• _Assignment_: Copy all of the entries that follow, exactly.

(Stored data entries)
# # # # #
Calculations on a Ga atom (bonded to 5 O; 2.63 Å from the defect) at interstitial H (charge +1; as a hydroxyl; nearest metals In at 2.6 Å, Ga at 2.6 Å, In at 3.0 Å, Ga at 3.0 Å and Zn at 3.5 Å) in amorphous InGaZnO4 of low density (5.53 g/cm³) with HSE06 on r²SCAN geometries (remark: such values missed their lab check; a learned potential made the glass; includes a lasting rearrangement of the glass) yield a ⁷¹Ga quadrupolar coupling constant C_Q of -18.7 MHz.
Computed values

Calculations on the initial uptake of bis(cyclopentadienyl)dimethylhafnium with no inhibitor on bare Pt(111) versus amorphous SiO2 with 4.1 OH per nm² (precursor at 10 Pa) with transition-state theory on optB88-vdW//r2SCAN+rVV10 (no better than guessing on published processes) (remark: r2SCAN+rVV10 missed its lab check on sticking probabilities; first steps on ideal surfaces, not a film's selectivity; one patch of a glass that a learned potential made; the slab has a lower form; this approach missed its lab check on selectivity; uptake on Pt(111) may be too high) yield a log10(R_Pt(111)/R_SiO2) for uptake at 150 °C of 0.0, a log10(R_Pt(111)/R_SiO2) for uptake at 250 °C of 0.0 and a log10(R_Pt(111)/R_SiO2) for uptake at 350 °C of 0.0.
Simulation summary

K2Au2ICl3 (space group Cm); DFT-PBEsol (remark: doubtful: the cell and its end members may not have kept one structure); energy of mixing from KAuCl2 and KAuI2 in the R-3m structure: 0.419 meV/atom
# # # # #
• _Task result_:
Calculations on a Ga atom (bonded to 5 O; 2.63 Å from the defect) at interstitial H (charge +1; as a hydroxyl; nearest metals In at 2.6 Å, Ga at 2.6 Å, In at 3.0 Å, Ga at 3.0 Å and Zn at 3.5 Å) in amorphous InGaZnO4 of low density (5.53 g/cm³) with HSE06 on r²SCAN geometries (remark: such values missed their lab check; a learned potential made the glass; includes a lasting rearrangement of the glass) yield a ⁷¹Ga quadrupolar coupling constant C_Q of -18.7 MHz.
Computed values

Calculations on the initial uptake of bis(cyclopentadienyl)dimethylhafnium with no inhibitor on bare Pt(111) versus amorphous SiO2 with 4.1 OH per nm² (precursor at 10 Pa) with transition-state theory on optB88-vdW//r2SCAN+rVV10 (no better than guessing on published processes) (remark: r2SCAN+rVV10 missed its lab check on sticking probabilities; first steps on ideal surfaces, not a film's selectivity; one patch of a glass that a learned potential made; the slab has a lower form; this approach missed its lab check on selectivity; uptake on Pt(111) may be too high) yield a log10(R_Pt(111)/R_SiO2) for uptake at 150 °C of 0.0, a log10(R_Pt(111)/R_SiO2) for uptake at 250 °C of 0.0 and a log10(R_Pt(111)/R_SiO2) for uptake at 350 °C of 0.0.
Simulation summary

K2Au2ICl3 (space group Cm); DFT-PBEsol (remark: doubtful: the cell and its end members may not have kept one structure); energy of mixing from KAuCl2 and KAuI2 in the R-3m structure: 0.419 meV/atom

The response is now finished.